Copy out every record below, word for word.

===== Record extracts

DFT results

Ca₂RuPt₃ (R-3m, rhombohedral)
functional: optB88-vdW
near-Fermi-level density of states (DOS, window half-width ≈ 0.4 eV): 0.792 states/eV per atom

ZrTi3Ta4Si4 (I4mm)
functional: r²SCAN+SOC
near-Fermi-level density of states (DOS, window half-width ≈ 0.4 eV): 0.500 states/eV per atom
enthalpy of mixing ΔH_mix from the P4/nmm end members ZrTaSi and TiTaSi: 14.04 meV atom⁻¹

Sc6In4AlGa (I4/mmm)
functional: HSE
near-Fermi-level density of states (DOS, window half-width ≈ 0.4 eV): 0.601 states/eV per atom
highest phonon frequency at q = 0 for the cell used in the calculation: 299.2 cm-1

Pt₈Ag (I4/mmm, tetragonal)
functional: BEEF-vdW
near-Fermi-level density of states (DOS, window half-width ≈ 0.4 eV): 1.496 states/eV per atom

==========

• **Solution for this problem**
DFT results

Ca₂RuPt₃ (R-3m, rhombohedral)
functional: optB88-vdW
near-Fermi-level density of states (DOS, window half-width ≈ 0.4 eV): 0.792 states/eV per atom

ZrTi3Ta4Si4 (I4mm)
functional: r²SCAN+SOC
near-Fermi-level density of states (DOS, window half-width ≈ 0.4 eV): 0.500 states/eV per atom
enthalpy of mixing ΔH_mix from the P4/nmm end members ZrTaSi and TiTaSi: 14.04 meV atom⁻¹

Sc6In4AlGa (I4/mmm)
functional: HSE
near-Fermi-level density of states (DOS, window half-width ≈ 0.4 eV): 0.601 states/eV per atom
highest phonon frequency at q = 0 for the cell used in the calculation: 299.2 cm-1

Pt₈Ag (I4/mmm, tetragonal)
functional: BEEF-vdW
near-Fermi-level density of states (DOS, window half-width ≈ 0.4 eV): 1.496 states/eV per atom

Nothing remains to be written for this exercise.